### Exercise instructions
Filter the records for "levels" and keep each line that has it.

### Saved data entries
___

Compound  Functional  Remark  p-type barrier height [eV]
6H-SiC(000-1) contacted by Zr3Cu4Si2  ML-r²SCAN with HSE06 band edges  this method failed a lab check  1.98
Ti3Pd5 on ZnO(0001)  ML-r²SCAN with HSE06 band edges  this method failed a lab check  3.20
HfN on 4H-SiC(000-1)  ML-r²SCAN with HSE06 band edges  this method failed a lab check  2.03
Er5Si3 on diamond(001)  ML-r²SCAN with HSE06 band edges  this method failed a lab check; 4f levels left out  1.23
GaAs(001) contacted by Hf5Si3  ML-r²SCAN with HSE06 band edges  this method failed a lab check  0.67
SiGe(110) contacted by VZn3  ML-r²SCAN with HSE06 band edges  this method failed a lab check  0.35
4H-SiC(000-1) contacted by ScB2  ML-r²SCAN with HSE06 band edges  this method failed a lab check  2.31
Ge(111) contacted by ScGe  ML-r²SCAN with HSE06 band edges  this method failed a lab check  0.17
PtGa2 on 4H-SiC(000-1)  ML-r²SCAN with HSE06 band edges  this method failed a lab check  1.48
O-terminated diamond(111) contacted by TiCu  ML-r²SCAN with HSE06 band edges  this method failed a lab check  1.98
AlGaN2(000-1) contacted by Ni2Si  ML-r²SCAN with HSE06 band edges  this method failed a lab check  2.51
SiGe(110) contacted by Ni2Ge  ML-r²SCAN with HSE06 band edges  this method failed a lab check  0.36
CuAl on Si(001)  ML-r²SCAN with HSE06 band edges  this method failed a lab check  0.62
Ti3AlC2 on InAs(001)  ML-r²SCAN with HSE06 band edges  this method failed a lab check  0.76
GaN(000-1) contacted by Hf  ML-r²SCAN with HSE06 band edges  this method failed a lab check  2.81
AlGaAs2(110) contacted by YGa6  ML-r²SCAN with HSE06 band edges  this method failed a lab check  0.89
β-Ga2O3(001) contacted by Hf5Ga3  ML-r²SCAN with HSE06 band edges  this method failed a lab check  4.33
GaN(000-1) contacted by Nb3Ga  ML-r²SCAN with HSE06 band edges  this method failed a lab check  2.43
diamond(001) contacted by Zr3Ga2  ML-r²SCAN with HSE06 band edges  this method failed a lab check  1.36
CoAl on Ge(001)  ML-r²SCAN with HSE06 band edges  this method failed a lab check  0.11
3C-SiC(001) contacted by RhTe2  ML-r²SCAN with HSE06 band edges  this method failed a lab check  1.83
YGa6 on Ga2AsSb(110)  ML-r²SCAN with HSE06 band edges  this method failed a lab check  0.32
ScSb on CdZnTe2(001)  ML-r²SCAN with HSE06 band edges  this method failed a lab check  0.92
Ge(001) contacted by ErZn12  ML-r²SCAN with HSE06 band edges  this method failed a lab check; 4f levels left out  0.21
InGaAs2(001) contacted by Zr2Si  ML-r²SCAN with HSE06 band edges  this method failed a lab check  0.64
Si(001) contacted by VIr3, with Au segregation  ML-r²SCAN with HSE06 band edges  this method failed a lab check  0.41
InGaP2(001) contacted by Zr5Pb3  ML-r²SCAN with HSE06 band edges  this method failed a lab check  1.03
3C-SiC(001) contacted by ErZn12  ML-r²SCAN with HSE06 band edges  this method failed a lab check; 4f levels left out  1.73
AlGaN2(10-10) contacted by Re3B  ML-r²SCAN with HSE06 band edges  this method failed a lab check  2.58
diamond(111) contacted by Er5Ga3  ML-r²SCAN with HSE06 band edges  this method failed a lab check; 4f levels left out  1.35
AlSb(110) contacted by Nb3Sn  ML-r²SCAN with HSE06 band edges  this method failed a lab check  0.66
4H-SiC(000-1) contacted by VNi2Ga  ML-r²SCAN with HSE06 band edges  this method failed a lab check  1.88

Estimates, from a fitted model

For each compound: ML-estimated c lattice parameter [ångströms]; ML-estimated Debye characteristic temperature [K]; ML-estimated volume per atom [Å³/atom]; ML-estimated formation enthalpy [eV per atom]
Sr3FeP3 (P63/m, no. 176) = 6.49 294 25.1 -1.06
CsNiPt6Br (P312, no. 149) = 7.79 183 19.88 -0.23
RbLaTeSe (R-3m, no. 166) = 28.78 182 36.8 -1.85
Ir0.5Co0.5O2 (P42/mnm, no. 136) = 4.395 453 10.38 -0.95
Nd3S(ClO2)3 (P63/m, no. 176) = 5.67 325 16.30 -3.00
P4/nmm Hf0.3Mg0.7Ge0.92Te = 14.14 262 23.1 -0.67
Ge1.98Bi0.02TeSe (R3m, no. 160) = 20.28 188 25.4 -0.21
MgNiSm (P-62m, no. 189) = 3.865 241 21.4 -0.27
P4/mnc K5NaCr4Cl2O12 = 8.88 267 18.37 -1.99
AgCrTe2 (P-3m1, no. 164) = 13.92 145 24.8 -0.32
GdCo2B1.8Al0.2 (I4/mmm, no. 139) = 10.75 452 12.48 -0.52
Eu3P6O6B8 (P-3, no. 147) = 9.12 400 14.60 -1.74
I-42m Li2SrGeO4 = 7.06 490 11.74 -2.54
Li2LaNb2O7 (I4/mmm, no. 139) = 20.52 487 12.03 -3.00
I-42d LiAlS2 = 10.07 419 19.59 -1.50
Bi0.9In0.1SbTeSe2 (R-3m, no. 166) = 36.76 176 29.1 -0.26
P4/nmm NdO0.54F0.46BiS2 = 13.44 228 21.8 -1.91
YAsS4 (I41/amd, no. 141) = 9.52 285 23.4 -1.02
Ba6Re2SN5.8Al0.2 (R-3, no. 148) = 10.67 202 23.3 -1.07
CrTaGeN (P63/mmc, no. 194) = 13.34 381 12.48 -0.58
I4/mmm LaSiSc = 12.80 309 25.2 -0.73
P4/nmm Yb0.05Ba0.95HBr = 9.00 202 25.7 -1.70
Cd(AlC)2 (P-3m1, no. 164) = 7.19 536 12.40 -0.05
P-6m2 Ru3N = 4.289 416 11.74 0.05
an ML model of a learned potential gives amorphous Si53Mg47 oxynitride with 40% N a density of 2.81 g/cm³.
ML-r2SCAN meta-GGA predicts that Ti4Ge2ON (R-3m) has a plasma frequency of 4.17 eV.
ML-r2SCAN meta-GGA predicts that an amorphous SiO₂/HfO₂ gate stack with 75% Ra–25% Cs oxide dipole layer (remark: a learned potential made the glass; this method failed a lab check; the HfO2 is largely crystalline) has a threshold shift of -1.472 V.
ML-r²SCAN+rVV10 with HSE06 band edges predicts that Co(0001) on LiF(110) (rock salt structure) has an electron barrier of 6.07 eV.
ML-r²SCAN+rVV10 gives amorphous Al78Si22 at 2.171 g/cm³ (remark: a learned potential made the glass) a formation energy of 0.18 eV/atom.
ML-r2SCAN meta-GGA gives Bi₆ZrO₈(AsO₄)₂ (P2₁3) an energy of formation of -1.64 eV per atom.
ML-r²SCAN with hybrid band edges gives amorphous Ti2La2O7 on monolayer MoS2 (remark: a learned potential made the glass; this method failed a lab check) an electron barrier of 2.73 eV.
ML-HSE06 + SOC gives the InGaAs (68.75% In)/In₀.₅Al₀.₅As₀.₂₅P₀.₇₅ heterojunction, strained to GaSb (110) (remark: this method failed a lab check) a hole barrier from the first layer into the second of 0.33 eV.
{"compound": "Rh4Sc3P4", "space_group": "#71", "method": "ML-r2SCAN", "predicted bandgap [eV]": 0.00}
{"compound": "Al2Mg2Se5", "space_group": "#164", "method": "ML-HSE06", "predicted bandgap [eV]": 2.13}
{"compound": "FrSbN2O6", "space_group": "#15", "method": "ML-HSE06", "ε_inf": 2.77}
{"compound": "Zr3Mg11Ba3O20", "space_group": "#8", "method": "ML-HSE06", "ε_inf": 3.39}
{"compound": "NbAu2(11-20)/LaP(100) Schottky contact", "method": "ML-r²SCAN+rVV10 with HSE06 band edges", "remark": "this method failed a lab check", "Schottky barrier to the conduction band [eV]": -0.41}
{"compound": "V3Nb3Li4Sb2O16", "space_group": "#8", "method": "ML-r²SCAN+U+rVV10", "predicted bandgap [eV]": 0.82}
{"compound": "TiAl(001)/Ge2Sb2Te5(0001) stack", "method": "ML-r²SCAN+rVV10", "remark": "this method failed a lab check", "interface separation energy [J/m2]": 2.53}
{"compound": "Ba5Ta4O15", "space_group": "P-3m1", "system": "S on O's site", "method": "ML-r²SCAN with HSE06 band edges", "remark": "further charges may be stable", "(0/1+) CTL above the VBM [eV]": 1.21}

Estimates, from a fitted model

For each compound: ML-estimated band gap [eV]; ML-estimated total thermal conductivity [W/(m K)]; ML-estimated tensile modulus [GPa]; ML-estimated low-frequency dielectric constant
GaP0.997O0.003 [F-43m] | 2.26, 71, 136, 11.2
Ba0.9Eu0.1SnCu2Se4 | 1.63, 0.78, 50, 12.9
As2CaSe4 | 1.53, 1.09, 40.2, 21.2
Cs2SnCl4.4Br1.6 | 3.93, 0.64, 14.0, 6.5
MnTe0.92S0.08 | 1.69, 1.77, 50, 18.3
Cd(ScTe2)2 | 0.80, 1.43, 46.5, 16.2
Cd0.09Hg0.91Se | 0.58, 0.82, 39.1, 23.9
CsAsSe4 | 1.81, 0.70, 17.9, 9.6
Si0.8Sn0.2Ge | 0.90, 15.5, 119, 14.5
Zn2Se4Cl2O11 | 4.42, 1.61, 42.9, 7.6
Pb0.86Sn0.14Te | 0.17, 1.57, 62, 438
CsNa2As | 0.70, 0.87, 21.5, 17.0
Rb4Zr3Se15 | 1.82, 0.88, 31.4, 12.6
Hg4SI6 [C2/m] | 2.34, 0.305, 19.4, 17.0
KRhO2 [R-3m] | 1.86, 7.6, 166, 9.7
Sr3NdNb3Se12 | 1.19, 0.59, 54, 21.9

Predictions of a model fitted to DFT for materials that may not exist (not simulated directly):

Formula; Method; Remark; Work of separation [J/m²]
Fm-3m Ni(111) on Pmc21 ScAlN2(100) [wurtzite (11-20)]; ML-r2SCAN+rVV10; this method failed a lab check; 2.5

Formula  Space group  Method  Vibrational free energy (298 K) [meV/atom]
triclinic Bi2Sb6BrCl3F48  P-1  ML-r2SCAN+rVV10  12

Neural-network predictions for materials that may not exist

Q: What does ML-r²SCAN give for a crystalline RuW electrode on a-HfO2 (remark: a learned potential made the glass)?
A: The unrelaxed interfacial separation energy per unit area is 2.7 J/m².

Q: What does ML-r²SCAN give for an IrLu electrode on a-Al2O3, with 7 interfacial O atoms per nm² (remark: a learned potential made the glass)?
A: The unrelaxed interfacial separation energy per unit area is 3.3 J/m².

Task: estimate the ML-r²SCAN result for a crystalline Mo3TaN4 electrode on a-SiO2 (remark: a learned potential made the glass).
Answer: unrelaxed interfacial separation energy per unit area 0.9 J/m²

Task: estimate the ML-r²SCAN result for a Ti3Pd electrode on a-HfO2 (remark: a learned potential made the glass).
Answer: unrelaxed interfacial separation energy per unit area 3.7 J/m²

Q: What does ML-r²SCAN give for a Ni3Pb electrode on a-ZrO2 (remark: a learned potential made the glass)?
A: The unrelaxed interfacial separation energy per unit area is 0.5 J/m².

Q: What does ML-r²SCAN give for an Os3Ti electrode on a-HfO2, with 2 interfacial O atoms per nm² (remark: a learned potential made the glass)?
A: The unrelaxed interfacial separation energy per unit area is 3.2 J/m².

Q: What does ML-r²SCAN give for a Ni3Mo electrode on a-HfO2 (remark: a learned potential made the glass)?
A: The unrelaxed interfacial separation energy per unit area is 2.0 J/m².

Q: What does ML-r²SCAN give for a crystalline WRuC2 electrode on a-Al2O3 (remark: a learned potential made the glass)?
A: The unrelaxed interfacial separation energy per unit area is 1.0 J/m².

Q: What does ML-r²SCAN give for Ba3Zr on amorphous HfSiO4 (remark: a learned potential made the glass)?
A: The unrelaxed interfacial separation energy per unit area is 2.7 J/m².

Task: estimate the ML-r²SCAN result for TiZn on amorphous SiO2 (remark: a learned potential made the glass).
Answer: unrelaxed interfacial separation energy per unit area 1.1 J/m²

Task: estimate the ML-r²SCAN result for a crystalline MoTaN2 electrode on a-ZrO2, with 7 interfacial O atoms per nm² (remark: a learned potential made the glass).
Answer: unrelaxed interfacial separation energy per unit area 4.2 J/m²

Task: estimate the ML-r²SCAN result for a NiRu electrode on a-ZrO2, with 7 interfacial O atoms per nm² (remark: a learned potential made the glass).
Answer: unrelaxed interfacial separation energy per unit area 2.4 J/m²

According to ML-r2SCAN+SOC, Cs5ClF4 in C2/m has a r2SCAN gap with the coupling of 5.57 eV.
According to ML-r2SCAN+SOC, C13H16Se2 in P-1 has a r2SCAN gap with the coupling of 2.68 eV.
At the ML-r2SCAN+SOC level, AlCoGd2O6 in P21/c shows a r2SCAN gap with the coupling of 2.01 eV.
According to ML-r2SCAN+SOC, CaB2S4O16 in P21 has a r2SCAN gap with the coupling of 7.10 eV.
At the ML-r2SCAN+SOC level, TiMg3O10P2 in P1 shows a r2SCAN gap with the coupling of 3.70 eV.
At the ML-r2SCAN+SOC level, AlSi29C29N in Cm shows a r2SCAN gap with the coupling of 2.28 eV.
At the ML-r2SCAN+SOC level, C24H34O6 in C2 shows a r2SCAN gap with the coupling of 3.80 eV.
At the ML-r2SCAN+SOC level, AgCoS2 in P21/m shows a r2SCAN gap with the coupling of 0.54 eV.
According to ML-r2SCAN+SOC, Ag3Zn3Tl3Fr2F28 in Pc has a r2SCAN gap with the coupling of 1.04 eV.
According to ML-r2SCAN+SOC, C19H13BrTe in Pc has a r2SCAN gap with the coupling of 2.31 eV.
At the ML-r2SCAN+SOC level, VO2Cl in Pnma shows a r2SCAN gap with the coupling of 2.05 eV.
At the ML-r2SCAN+SOC level, Mo3PtCs2O12 in R-3m shows a r2SCAN gap with the coupling of 1.48 eV.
Compound; Theory; Remark; Formation energy E_f [eV atom⁻¹]
Ga7S18Si3Te72 glass; ML-r2SCAN+D3; a learned potential made the glass; -0.05
amorphous As62Ti38 oxynitride with 32% N; ML-r2SCAN; a learned potential made the glass; -1.70
SiTaSrOxNy glass (Si:Ta:Sr = 51:41:8, O:N = 88:12); ML-r2SCAN; a learned potential made the glass; -2.71
Ga9Sb10Se15Te66 glass; ML-r2SCAN+D3; a learned potential made the glass; -0.05
amorphous Sb97Ta3 oxide; ML-r2SCAN; a learned potential made the glass; -1.78
Si0.59Sr0.41O1.59 glass; ML-r2SCAN; a learned potential made the glass; -3.11
SiMgYOxNy glass (Si:Mg:Y = 54:35:11, O:N = 78:22); ML-r2SCAN; a learned potential made the glass; -2.59
TaSiLaOxNy glass (Ta:Si:La = 62:31:7, O:N = 60:40); ML-r2SCAN; a learned potential made the glass; -2.15
Ga0.82Sc0.13Mg0.05O1.475 glass; ML-r2SCAN; a learned potential made the glass; -2.43
As36Se39Si7Te18 glass; ML-r2SCAN+D3; a learned potential made the glass; -0.04
As11S69Te20 glass; ML-r2SCAN+D3; a learned potential made the glass; 0.07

___

### Exercise result
Er5Si3 on diamond(001)  ML-r²SCAN with HSE06 band edges  this method failed a lab check; 4f levels left out  1.23
Ge(001) contacted by ErZn12  ML-r²SCAN with HSE06 band edges  this method failed a lab check; 4f levels left out  0.21
3C-SiC(001) contacted by ErZn12  ML-r²SCAN with HSE06 band edges  this method failed a lab check; 4f levels left out  1.73
diamond(111) contacted by Er5Ga3  ML-r²SCAN with HSE06 band edges  this method failed a lab check; 4f levels left out  1.35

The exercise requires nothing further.